_Task description_. A word-for-word copy of the entries is the only acceptable reply.
**********
compound, space group, system, theory, remark, result
CuNpSe2, P21/c, interstitial H, "an ML model of the study of a defect (r²SCAN, against HSE06's band edges)", further charges may be stable, "defect's formation energy in mid-gap, under the growth that favours it 1.6 eV"
O6Si2Sn (110), "C2/c, #15", -, ML-r²SCAN, -, ionization potential 7.6 eV
CuZn(110) on B2O3(01−11) (trigonal boria structure), -, -, ML-r²SCAN+rVV10, this method failed a lab check, work of separation 0.3 J/m²
Pt2RhSb6, "P-31m, #162", -, ML-r²SCAN, -, energy of formation -0.4 eV per atom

# ML estimates for possibly hypothetical materials (not first-principles results)

ML-r2SCAN run on Ca₃Mn₄Ge₄ (#217) finished: modulus of rigidity = 39.7 GPa
ML-r²SCAN+rVV10 run on MgZrTe3 (P2/m) finished: modulus of rigidity = 21.4 GPa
**********
_Output below_.
compound, space group, system, theory, remark, result
CuNpSe2, P21/c, interstitial H, "an ML model of the study of a defect (r²SCAN, against HSE06's band edges)", further charges may be stable, "defect's formation energy in mid-gap, under the growth that favours it 1.6 eV"
O6Si2Sn (110), "C2/c, #15", -, ML-r²SCAN, -, ionization potential 7.6 eV
CuZn(110) on B2O3(01−11) (trigonal boria structure), -, -, ML-r²SCAN+rVV10, this method failed a lab check, work of separation 0.3 J/m²
Pt2RhSb6, "P-31m, #162", -, ML-r²SCAN, -, energy of formation -0.4 eV per atom

# ML estimates for possibly hypothetical materials (not first-principles results)

ML-r2SCAN run on Ca₃Mn₄Ge₄ (#217) finished: modulus of rigidity = 39.7 GPa
ML-r²SCAN+rVV10 run on MgZrTe3 (P2/m) finished: modulus of rigidity = 21.4 GPa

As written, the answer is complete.